### Exercise goal
Your answer is the lines below, exactly, from the one that contains "intermetallic AgIn5 in P4/mmm, No. 123" through the one that contains "lattice constant b: 12.69 Å", both included.

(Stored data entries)
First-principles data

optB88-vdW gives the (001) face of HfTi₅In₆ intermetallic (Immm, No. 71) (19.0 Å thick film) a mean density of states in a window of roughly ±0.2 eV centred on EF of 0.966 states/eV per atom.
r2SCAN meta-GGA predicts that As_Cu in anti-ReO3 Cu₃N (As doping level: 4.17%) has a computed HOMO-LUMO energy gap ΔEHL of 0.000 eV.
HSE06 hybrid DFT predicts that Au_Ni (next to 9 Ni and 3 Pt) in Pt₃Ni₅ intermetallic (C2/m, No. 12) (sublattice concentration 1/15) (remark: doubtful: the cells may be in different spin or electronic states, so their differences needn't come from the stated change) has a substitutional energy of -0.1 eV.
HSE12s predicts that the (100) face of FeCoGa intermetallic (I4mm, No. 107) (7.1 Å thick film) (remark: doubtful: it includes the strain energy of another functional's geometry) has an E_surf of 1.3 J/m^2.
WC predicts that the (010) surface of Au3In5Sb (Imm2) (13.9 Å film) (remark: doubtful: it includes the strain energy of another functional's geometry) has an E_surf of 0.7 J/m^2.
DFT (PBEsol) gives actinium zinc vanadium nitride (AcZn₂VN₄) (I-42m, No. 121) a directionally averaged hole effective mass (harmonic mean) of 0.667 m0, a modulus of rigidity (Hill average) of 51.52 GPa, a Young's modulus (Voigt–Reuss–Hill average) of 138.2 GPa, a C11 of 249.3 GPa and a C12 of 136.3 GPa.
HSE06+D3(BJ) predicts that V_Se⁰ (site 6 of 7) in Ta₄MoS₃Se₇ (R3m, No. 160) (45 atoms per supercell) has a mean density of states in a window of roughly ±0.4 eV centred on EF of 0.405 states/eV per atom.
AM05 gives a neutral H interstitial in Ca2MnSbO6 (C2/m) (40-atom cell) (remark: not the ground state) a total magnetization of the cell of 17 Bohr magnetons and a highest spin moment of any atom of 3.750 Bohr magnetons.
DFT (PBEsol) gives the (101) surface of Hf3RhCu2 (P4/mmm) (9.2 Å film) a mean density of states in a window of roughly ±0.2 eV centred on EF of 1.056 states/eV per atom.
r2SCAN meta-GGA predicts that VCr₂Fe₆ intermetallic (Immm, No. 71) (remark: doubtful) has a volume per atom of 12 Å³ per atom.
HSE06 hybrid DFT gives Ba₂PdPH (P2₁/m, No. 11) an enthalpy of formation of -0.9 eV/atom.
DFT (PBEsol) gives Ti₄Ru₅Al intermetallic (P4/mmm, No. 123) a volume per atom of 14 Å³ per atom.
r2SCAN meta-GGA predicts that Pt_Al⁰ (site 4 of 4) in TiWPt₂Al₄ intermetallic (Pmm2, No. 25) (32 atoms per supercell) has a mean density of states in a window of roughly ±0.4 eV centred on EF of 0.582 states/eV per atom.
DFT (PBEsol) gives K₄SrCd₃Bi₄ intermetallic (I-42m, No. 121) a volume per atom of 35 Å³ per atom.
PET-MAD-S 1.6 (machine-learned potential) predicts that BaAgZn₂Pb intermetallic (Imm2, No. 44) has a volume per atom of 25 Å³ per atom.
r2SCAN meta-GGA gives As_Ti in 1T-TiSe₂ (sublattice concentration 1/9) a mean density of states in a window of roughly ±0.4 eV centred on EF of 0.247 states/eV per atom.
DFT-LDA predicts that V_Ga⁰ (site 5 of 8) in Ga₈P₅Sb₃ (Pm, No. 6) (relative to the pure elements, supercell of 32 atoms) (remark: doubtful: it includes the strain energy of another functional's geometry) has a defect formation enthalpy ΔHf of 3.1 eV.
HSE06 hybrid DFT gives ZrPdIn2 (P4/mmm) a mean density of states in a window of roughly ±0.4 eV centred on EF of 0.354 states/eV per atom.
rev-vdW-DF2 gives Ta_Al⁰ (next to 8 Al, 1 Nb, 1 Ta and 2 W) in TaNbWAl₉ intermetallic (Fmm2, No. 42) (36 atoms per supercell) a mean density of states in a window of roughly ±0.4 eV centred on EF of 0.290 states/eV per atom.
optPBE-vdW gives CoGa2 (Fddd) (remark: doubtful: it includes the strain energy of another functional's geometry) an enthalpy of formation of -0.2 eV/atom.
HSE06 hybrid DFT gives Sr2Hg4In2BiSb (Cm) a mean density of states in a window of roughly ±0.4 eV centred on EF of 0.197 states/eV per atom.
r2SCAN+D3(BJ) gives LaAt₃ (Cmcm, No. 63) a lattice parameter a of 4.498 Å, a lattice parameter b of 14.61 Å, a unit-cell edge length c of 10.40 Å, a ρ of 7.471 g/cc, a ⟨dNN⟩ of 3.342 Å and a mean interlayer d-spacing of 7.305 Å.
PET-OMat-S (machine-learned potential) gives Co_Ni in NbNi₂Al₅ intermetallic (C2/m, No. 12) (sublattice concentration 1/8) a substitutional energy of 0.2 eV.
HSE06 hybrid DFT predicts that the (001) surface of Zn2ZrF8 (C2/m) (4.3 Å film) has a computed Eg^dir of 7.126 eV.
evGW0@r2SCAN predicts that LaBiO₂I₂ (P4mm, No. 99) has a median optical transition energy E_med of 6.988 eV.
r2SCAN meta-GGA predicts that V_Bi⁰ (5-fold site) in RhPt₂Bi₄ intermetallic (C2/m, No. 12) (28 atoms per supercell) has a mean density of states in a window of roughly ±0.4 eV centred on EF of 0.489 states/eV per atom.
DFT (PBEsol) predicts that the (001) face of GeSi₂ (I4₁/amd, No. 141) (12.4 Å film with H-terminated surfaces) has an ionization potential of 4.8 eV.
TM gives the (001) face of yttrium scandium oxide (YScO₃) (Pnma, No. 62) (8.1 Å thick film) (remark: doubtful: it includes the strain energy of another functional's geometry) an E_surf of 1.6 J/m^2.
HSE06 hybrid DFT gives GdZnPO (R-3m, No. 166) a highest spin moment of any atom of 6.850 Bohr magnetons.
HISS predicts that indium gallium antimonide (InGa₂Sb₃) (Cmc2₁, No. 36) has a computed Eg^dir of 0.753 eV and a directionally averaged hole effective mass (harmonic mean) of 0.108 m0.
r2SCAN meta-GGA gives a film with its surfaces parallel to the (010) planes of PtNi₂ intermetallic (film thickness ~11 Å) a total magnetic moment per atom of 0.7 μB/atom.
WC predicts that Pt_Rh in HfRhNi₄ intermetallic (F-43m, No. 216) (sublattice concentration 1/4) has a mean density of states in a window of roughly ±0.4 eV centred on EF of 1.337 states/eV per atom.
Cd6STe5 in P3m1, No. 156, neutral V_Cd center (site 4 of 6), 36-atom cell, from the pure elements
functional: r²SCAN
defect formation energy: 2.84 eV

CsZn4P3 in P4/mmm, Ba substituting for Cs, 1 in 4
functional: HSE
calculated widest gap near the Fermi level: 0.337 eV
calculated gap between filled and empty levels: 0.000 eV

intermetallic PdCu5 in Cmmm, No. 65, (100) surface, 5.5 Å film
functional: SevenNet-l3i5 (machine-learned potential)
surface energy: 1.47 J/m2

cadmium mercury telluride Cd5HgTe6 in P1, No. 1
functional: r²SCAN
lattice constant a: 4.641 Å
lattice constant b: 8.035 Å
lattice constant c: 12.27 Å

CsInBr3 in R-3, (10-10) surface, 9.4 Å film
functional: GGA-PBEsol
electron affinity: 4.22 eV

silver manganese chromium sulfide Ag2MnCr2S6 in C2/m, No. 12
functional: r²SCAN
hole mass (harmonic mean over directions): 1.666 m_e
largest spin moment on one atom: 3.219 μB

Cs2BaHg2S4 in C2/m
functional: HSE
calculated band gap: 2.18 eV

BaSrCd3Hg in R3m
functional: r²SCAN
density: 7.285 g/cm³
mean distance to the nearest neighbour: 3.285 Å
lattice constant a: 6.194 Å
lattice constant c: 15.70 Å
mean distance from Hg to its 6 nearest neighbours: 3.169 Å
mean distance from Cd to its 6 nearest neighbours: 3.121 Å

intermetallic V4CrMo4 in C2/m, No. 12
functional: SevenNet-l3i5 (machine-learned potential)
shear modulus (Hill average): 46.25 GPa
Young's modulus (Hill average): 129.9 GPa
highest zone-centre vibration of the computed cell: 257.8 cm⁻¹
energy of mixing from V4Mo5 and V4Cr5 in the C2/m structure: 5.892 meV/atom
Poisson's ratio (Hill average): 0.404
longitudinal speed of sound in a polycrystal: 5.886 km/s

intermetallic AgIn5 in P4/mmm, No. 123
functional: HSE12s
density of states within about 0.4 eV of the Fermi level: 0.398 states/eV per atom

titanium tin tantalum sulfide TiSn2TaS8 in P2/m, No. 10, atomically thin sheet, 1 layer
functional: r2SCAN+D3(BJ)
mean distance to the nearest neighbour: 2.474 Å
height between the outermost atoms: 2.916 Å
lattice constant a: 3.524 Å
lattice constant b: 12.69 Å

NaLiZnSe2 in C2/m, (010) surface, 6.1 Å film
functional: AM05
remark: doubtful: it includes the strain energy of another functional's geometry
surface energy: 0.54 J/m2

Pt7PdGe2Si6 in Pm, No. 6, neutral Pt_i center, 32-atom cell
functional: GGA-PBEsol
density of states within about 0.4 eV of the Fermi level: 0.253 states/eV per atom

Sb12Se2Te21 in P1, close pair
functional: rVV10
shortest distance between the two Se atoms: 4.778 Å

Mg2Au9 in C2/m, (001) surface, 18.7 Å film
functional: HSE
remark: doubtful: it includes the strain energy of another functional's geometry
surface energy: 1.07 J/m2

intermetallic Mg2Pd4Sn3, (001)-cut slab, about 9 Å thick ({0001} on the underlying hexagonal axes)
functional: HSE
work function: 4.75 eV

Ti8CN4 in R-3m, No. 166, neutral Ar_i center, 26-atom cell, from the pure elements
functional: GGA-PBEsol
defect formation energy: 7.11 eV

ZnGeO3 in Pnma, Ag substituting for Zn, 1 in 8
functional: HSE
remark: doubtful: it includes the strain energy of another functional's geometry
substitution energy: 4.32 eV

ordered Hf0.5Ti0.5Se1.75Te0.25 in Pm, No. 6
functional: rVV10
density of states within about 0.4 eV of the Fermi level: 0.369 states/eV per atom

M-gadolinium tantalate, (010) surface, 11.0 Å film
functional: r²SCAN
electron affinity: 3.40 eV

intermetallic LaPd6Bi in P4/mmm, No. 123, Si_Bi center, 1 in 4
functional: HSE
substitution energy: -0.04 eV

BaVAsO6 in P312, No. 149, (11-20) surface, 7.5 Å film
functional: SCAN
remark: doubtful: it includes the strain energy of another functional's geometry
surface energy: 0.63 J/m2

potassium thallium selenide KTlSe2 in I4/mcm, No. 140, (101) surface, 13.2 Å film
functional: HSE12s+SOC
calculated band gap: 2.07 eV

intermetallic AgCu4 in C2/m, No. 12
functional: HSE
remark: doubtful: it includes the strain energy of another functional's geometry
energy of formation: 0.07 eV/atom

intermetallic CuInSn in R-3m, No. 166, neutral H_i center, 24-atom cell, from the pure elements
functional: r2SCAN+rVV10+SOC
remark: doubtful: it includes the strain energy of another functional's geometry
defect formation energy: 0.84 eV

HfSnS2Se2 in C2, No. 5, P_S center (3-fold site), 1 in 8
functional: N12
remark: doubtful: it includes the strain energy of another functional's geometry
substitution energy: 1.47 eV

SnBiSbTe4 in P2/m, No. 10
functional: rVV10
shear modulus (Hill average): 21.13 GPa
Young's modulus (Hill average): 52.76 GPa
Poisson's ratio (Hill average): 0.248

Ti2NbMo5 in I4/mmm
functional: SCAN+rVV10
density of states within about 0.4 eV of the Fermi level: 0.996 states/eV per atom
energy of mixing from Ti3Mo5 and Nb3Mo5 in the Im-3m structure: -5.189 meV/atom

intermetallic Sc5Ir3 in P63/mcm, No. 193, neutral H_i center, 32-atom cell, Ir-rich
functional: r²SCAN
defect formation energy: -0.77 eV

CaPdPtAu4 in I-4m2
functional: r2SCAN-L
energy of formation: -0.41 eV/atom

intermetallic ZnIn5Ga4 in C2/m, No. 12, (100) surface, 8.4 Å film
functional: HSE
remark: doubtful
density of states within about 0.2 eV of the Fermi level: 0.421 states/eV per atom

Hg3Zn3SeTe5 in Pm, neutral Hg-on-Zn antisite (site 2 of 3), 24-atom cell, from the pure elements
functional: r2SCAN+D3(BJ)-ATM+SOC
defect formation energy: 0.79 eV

### Answer
intermetallic AgIn5 in P4/mmm, No. 123
functional: HSE12s
density of states within about 0.4 eV of the Fermi level: 0.398 states/eV per atom

titanium tin tantalum sulfide TiSn2TaS8 in P2/m, No. 10, atomically thin sheet, 1 layer
functional: r2SCAN+D3(BJ)
mean distance to the nearest neighbour: 2.474 Å
height between the outermost atoms: 2.916 Å
lattice constant a: 3.524 Å
lattice constant b: 12.69 Å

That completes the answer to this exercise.